* REQUIREMENT *
From the listing below, retype exactly the line holding "At the r2SCAN level, a (110)-oriented", the line holding "According to r2SCAN, a (11-20)-oriented surface", and the lines between them; skip everything else.

* EXERCISE INPUT *
According to PBEsol, a (0001) film of Co (about 10 Å thick, with Fe for the outermost Co) has an average distance from each atom to its closest neighbor of 2.435 Å, a z_max − z_min of the atomic positions of 8.030 Å and a nearest-neighbour distance from a substitution site to the rest of the slab of 2.489 Å.
According to r2SCAN, a (10-10)-oriented surface of Pd-In compound Pd3In in P6_3/mmc, hexagonal (t_film = 9.8 Å) has an average distance from each atom to its closest neighbor of 2.772 Å, a geometric slab thickness excluding atomic radii of 8.034 Å and a closest atom–atom distance of 2.747 Å.
According to r2SCAN, a (10-10)-oriented surface of Au-Pd-In-Sn compound AuPd2InSn2 in P-3m1, trigonal (t_film = 7.9 Å) has an average distance from each atom to its closest neighbor of 2.650 Å, a geometric slab thickness excluding atomic radii of 6.681 Å and a closest atom–atom distance of 2.594 Å.
According to r2SCAN, a (010)-oriented surface of Pd-Cu-Sn compound Pd4CuSn in C2/m, monoclinic (t_film = 8.6 Å) has an average distance from each atom to its closest neighbor of 2.684 Å, a geometric slab thickness excluding atomic radii of 7.074 Å and a closest atom–atom distance of 2.673 Å.
According to HSE06, the (010) surface of Ga2Al3As4Sb in Imm2 (6.1 Å film) has an average distance from each atom to its closest neighbor of 2.473 Å, a geometric slab thickness excluding atomic radii of 4.873 Å and a closest atom–atom distance of 2.438 Å.
According to r2SCAN, the (001) surface of Fe2Pd6Ag in C2/m (7.6 Å film) has an average distance from each atom to its closest neighbor of 2.520 Å, a geometric slab thickness excluding atomic radii of 6.250 Å and a closest atom–atom distance of 2.411 Å.
At the r2SCAN level, a (11-20)-oriented surface of Sc-Au-In compound ScAuIn in P-6m2, hexagonal (t_film = 7.0 Å) shows an average distance from each atom to its closest neighbor of 2.791 Å, a geometric slab thickness excluding atomic radii of 5.401 Å and a closest atom–atom distance of 2.687 Å.
At the PBEsol level, a (001)-oriented film of Na2TiO3 (sodium titanium oxide) (thickness ≈ 8 Å, K substituted for the outermost Na) shows an average distance from each atom to its closest neighbor of 1.977 Å, a z_max − z_min of the atomic positions of 8.167 Å and a nearest-neighbour distance from a substitution site to the rest of the slab of 2.522 Å.
According to r2SCAN, a (010)-oriented surface of Mg-La-Pt compound Mg2LaPt in Cmcm, orthorhombic (t_film = 10.3 Å) has an average distance from each atom to its closest neighbor of 2.816 Å, a geometric slab thickness excluding atomic radii of 9.186 Å and a closest atom–atom distance of 2.761 Å.
According to HSE06, a (111)-oriented surface of UN2 (uranium nitride) in Fm-3m, cubic (t_film = 15.1 Å) has an average distance from each atom to its closest neighbor of 2.254 Å, a geometric slab thickness excluding atomic radii of 13.51 Å and a closest atom–atom distance of 2.250 Å.
At the r2SCAN level, a (10-11)-oriented surface of Rh-Pt-Sn compound RhPt2Sn4 in R-3m, rhombohedral (t_film = 3.6 Å) shows an average distance from each atom to its closest neighbor of 2.629 Å, a geometric slab thickness excluding atomic radii of 1.936 Å and a closest atom–atom distance of 2.615 Å.
According to PBEsol, a (100)-oriented InGaSSe surface in Pmn2_1, orthorhombic (t_film = 5.8 Å) has an average distance from each atom to its closest neighbor of 2.385 Å, a geometric slab thickness excluding atomic radii of 4.474 Å and a closest atom–atom distance of 2.312 Å.
According to r2SCAN, a (11-20)-oriented Cd4SnS4Se surface in R3m, rhombohedral (t_film = 7.8 Å) has an average distance from each atom to its closest neighbor of 2.572 Å, a geometric slab thickness excluding atomic radii of 7.360 Å and a closest atom–atom distance of 2.491 Å.
According to PBEsol, a (100)-oriented CoPS surface in Pca2_1, orthorhombic (t_film = 10.7 Å) has an average distance from each atom to its closest neighbor of 2.157 Å, a geometric slab thickness excluding atomic radii of 9.241 Å and a closest atom–atom distance of 2.109 Å.
At the r2SCAN level, the (11-20) surface of Sr2PdCuAs2 in P-6m2 (8.4 Å film) shows an average distance from each atom to its closest neighbor of 2.614 Å, a geometric slab thickness excluding atomic radii of 6.680 Å and a closest atom–atom distance of 2.325 Å.
According to HSE06, a (100)-oriented surface of CsRbPdS2 (cesium rubidium palladium sulfide) in Imm2, orthorhombic (t_film = 11.0 Å) has an average distance from each atom to its closest neighbor of 2.693 Å, a geometric slab thickness excluding atomic radii of 10.13 Å and a closest atom–atom distance of 2.079 Å.
At the r2SCAN level, the (11-20) surface of In2Al2BAs5 in R3m (6.0 Å film) shows an average distance from each atom to its closest neighbor of 2.358 Å, a geometric slab thickness excluding atomic radii of 4.986 Å and a closest atom–atom distance of 1.733 Å.
At the r2SCAN level, a (110)-oriented surface of Mg-Y compound Mg2Y3 in P4/mmm, tetragonal (t_film = 10.4 Å) shows an average distance from each atom to its closest neighbor of 3.260 Å, a geometric slab thickness excluding atomic radii of 8.171 Å and a closest atom–atom distance of 3.214 Å.
According to HSE06, a (110)-oriented M-YTaO4 surface (t_film = 4.7 Å) has an average distance from each atom to its closest neighbor of 1.928 Å, a geometric slab thickness excluding atomic radii of 4.097 Å and a closest atom–atom distance of 1.821 Å.
At the r2SCAN level, the (010) surface of Sr4Ag in Fdd2 (11.3 Å film) shows an average distance from each atom to its closest neighbor of 3.216 Å, a geometric slab thickness excluding atomic radii of 9.645 Å and a closest atom–atom distance of 3.113 Å.
According to r2SCAN, a (11-20)-oriented surface of Ba-Pt-In compound BaPt2In in P6_3/mmc, hexagonal (t_film = 11.6 Å) has an average distance from each atom to its closest neighbor of 2.816 Å, a geometric slab thickness excluding atomic radii of 10.12 Å and a closest atom–atom distance of 2.688 Å.
At the HSE06 level, the (100) surface of Sr4PbSe5 in I4/m (14.7 Å film) shows an average distance from each atom to its closest neighbor of 3.035 Å, a geometric slab thickness excluding atomic radii of 13.94 Å and a closest atom–atom distance of 2.896 Å.
At the r2SCAN level, a (100)-oriented surface of Mo-Ru-Ni compound MoRu2Ni in Imm2, orthorhombic (t_film = 5.4 Å) shows an average distance from each atom to its closest neighbor of 2.497 Å, a geometric slab thickness excluding atomic radii of 3.822 Å and a closest atom–atom distance of 2.462 Å.
At the r2SCAN level, a (100)-oriented surface of Hf-Zr compound Hf7Zr3 in Immm, orthorhombic (t_film = 9.6 Å) shows an average distance from each atom to its closest neighbor of 2.943 Å, a geometric slab thickness excluding atomic radii of 7.348 Å and a closest atom–atom distance of 2.853 Å.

* OUTPUT FOR THIS TASK *
At the r2SCAN level, a (110)-oriented surface of Mg-Y compound Mg2Y3 in P4/mmm, tetragonal (t_film = 10.4 Å) shows an average distance from each atom to its closest neighbor of 3.260 Å, a geometric slab thickness excluding atomic radii of 8.171 Å and a closest atom–atom distance of 3.214 Å.
According to HSE06, a (110)-oriented M-YTaO4 surface (t_film = 4.7 Å) has an average distance from each atom to its closest neighbor of 1.928 Å, a geometric slab thickness excluding atomic radii of 4.097 Å and a closest atom–atom distance of 1.821 Å.
At the r2SCAN level, the (010) surface of Sr4Ag in Fdd2 (11.3 Å film) shows an average distance from each atom to its closest neighbor of 3.216 Å, a geometric slab thickness excluding atomic radii of 9.645 Å and a closest atom–atom distance of 3.113 Å.
According to r2SCAN, a (11-20)-oriented surface of Ba-Pt-In compound BaPt2In in P6_3/mmc, hexagonal (t_film = 11.6 Å) has an average distance from each atom to its closest neighbor of 2.816 Å, a geometric slab thickness excluding atomic radii of 10.12 Å and a closest atom–atom distance of 2.688 Å.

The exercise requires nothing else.